Exactly retype the lines of the material from its first line to the line with "Pm-3m YbIn(110) on", including both.

**The data**:

• • • •

Estimated by a model fitted to DFT

Crystal  Method  Remark  Result
cubic FeSi(100)/hexagonal AlN(0001)A interface  ML-predicted r²SCAN+rVV10  -  separation work 2.6 J m-2
cubic TmAu(100)/tetragonal Fe2B(001) interface  ML-predicted r²SCAN+rVV10  -  separation work 4.19 J m-2
Fm-3m KH(110) on C2/m Al2O3(100)  ML-predicted r²SCAN+rVV10  -  separation work 0.85 J m-2
film of Os(0001) on β-NaFeO2-type MgSiN2(100)  ML-predicted r²SCAN+rVV10  this method failed its lab check  ideal work of separation (W_sep) 2.57 J m-2
Fm-3m LaH2(111) on P6/mmm NbAu2(11-20)  ML-predicted r²SCAN+rVV10  -  separation work 2.47 J m-2
tetragonal PdHg(101)/tetragonal HfO2(001) interface  ML-predicted r²SCAN+rVV10  this method failed a lab check: work of separation  separation work 0.7 J m-2
Cmcm Hf3AlN(001) on P21/c Ba3P14(010)  ML-predicted r²SCAN+rVV10  this method failed a lab check: work of separation  separation work 2.28 J m-2
Pm-3m YbIn(110) on Pm-3m Ca3PN(110)  ML-predicted r²SCAN+rVV10  this method failed a lab check: work of separation  separation work 1.11 J m-2
spinel ZnCr2O4(100)/orthorhombic Sr3Sn2O7(100) interface  ML-predicted r²SCAN+rVV10  -  separation work 1.61 J m-2
orthorhombic Ru2Si(001)/tetragonal La2O2Te(102) interface  ML-predicted r²SCAN+rVV10  this method failed a lab check: work of separation  separation work 1.2 J m-2
hexagonal TaSi2(0001)/bcc Nb(100) interface  ML-predicted r²SCAN+rVV10  -  separation work 4.4 J m-2
cubic RbCaF3(100)/trigonal Te(10-10) interface  ML-predicted r²SCAN+rVV10  -  separation work 0.25 J m-2
film of Ca(001) on FeB-type HfSi(111)  ML-predicted r²SCAN+rVV10  this method has passed no lab check, and failed one on pairs that react  ideal work of separation (W_sep) 1.74 J m-2
Ti(0001) on Ti-ended Ti2AlN(0001) (211 MAX structure)  ML-predicted r²SCAN+rVV10  this method has passed no lab check, and failed one on pairs that react  ideal work of separation (W_sep) 4.62 J m-2
P63/mmc Lu(10-10) on Pnnm CaCl2(010)  ML-predicted r²SCAN+rVV10  this method failed a lab check: work of separation  separation work 0.8 J m-2
film of Ce(111) on GeO2(110) (rutile type)  ML-predicted r²SCAN+rVV10  this method failed a lab check: a work of adhesion's change between two substrates  ideal work of separation (W_sep) 2.59 J m-2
Estimates for ideal, clean interfaces

We ran estimated r2SCAN+rVV10 on orthorhombic SrSn (010) on top of hexagonal BeO (10-10) (remark: this method failed a lab check: work of separation) and found that its work of separation per unit area is 0.63 J/m2.
We ran estimated r2SCAN+rVV10 on tetragonal AgGaS2 (101) on top of tetragonal Ba2OTe (001) and found that its work of separation per unit area is 0.62 J/m2.
We ran estimated r2SCAN+rVV10 on R3m NiS(11-20) on P212121 BaSiO3(001) (remark: this method failed a lab check: work of separation) and found that its work of separation per unit area is 0.55 J/m2.
When rhombohedral Ti5Al2C3 (0001) on top of cubic AlP (111)A is calculated with estimated r2SCAN+rVV10 (remark: this method failed a lab check: work of separation), the work of separation per unit area is 3.22 J/m2.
Estimates for ideal, clean interfaces

Calculations on P6/mmm TiB2(10-12) on P6/mmm AlB2(10-11) with ML-estimated r2SCAN+rVV10 yield an ideal work of separation (W_sep) of 3.7 J/m².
Machine-learning estimates, not calculations

Q: What does estimated r2SCAN+rVV10 give for Fm-3m Pt(110) on I-42d AgInSe2(101) (remark: this method failed a lab check: work of separation)?
A: The work of interfacial separation is 2.23 J/m².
Surrogate-model predictions

SiC [F-43m], Ca in interstitial configuration, q = +2, 3C; ML-HSE06; rate-limiting migration barrier: 2.3 eV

• • • •

**Written solution**:
Estimated by a model fitted to DFT

Crystal  Method  Remark  Result
cubic FeSi(100)/hexagonal AlN(0001)A interface  ML-predicted r²SCAN+rVV10  -  separation work 2.6 J m-2
cubic TmAu(100)/tetragonal Fe2B(001) interface  ML-predicted r²SCAN+rVV10  -  separation work 4.19 J m-2
Fm-3m KH(110) on C2/m Al2O3(100)  ML-predicted r²SCAN+rVV10  -  separation work 0.85 J m-2
film of Os(0001) on β-NaFeO2-type MgSiN2(100)  ML-predicted r²SCAN+rVV10  this method failed its lab check  ideal work of separation (W_sep) 2.57 J m-2
Fm-3m LaH2(111) on P6/mmm NbAu2(11-20)  ML-predicted r²SCAN+rVV10  -  separation work 2.47 J m-2
tetragonal PdHg(101)/tetragonal HfO2(001) interface  ML-predicted r²SCAN+rVV10  this method failed a lab check: work of separation  separation work 0.7 J m-2
Cmcm Hf3AlN(001) on P21/c Ba3P14(010)  ML-predicted r²SCAN+rVV10  this method failed a lab check: work of separation  separation work 2.28 J m-2
Pm-3m YbIn(110) on Pm-3m Ca3PN(110)  ML-predicted r²SCAN+rVV10  this method failed a lab check: work of separation  separation work 1.11 J m-2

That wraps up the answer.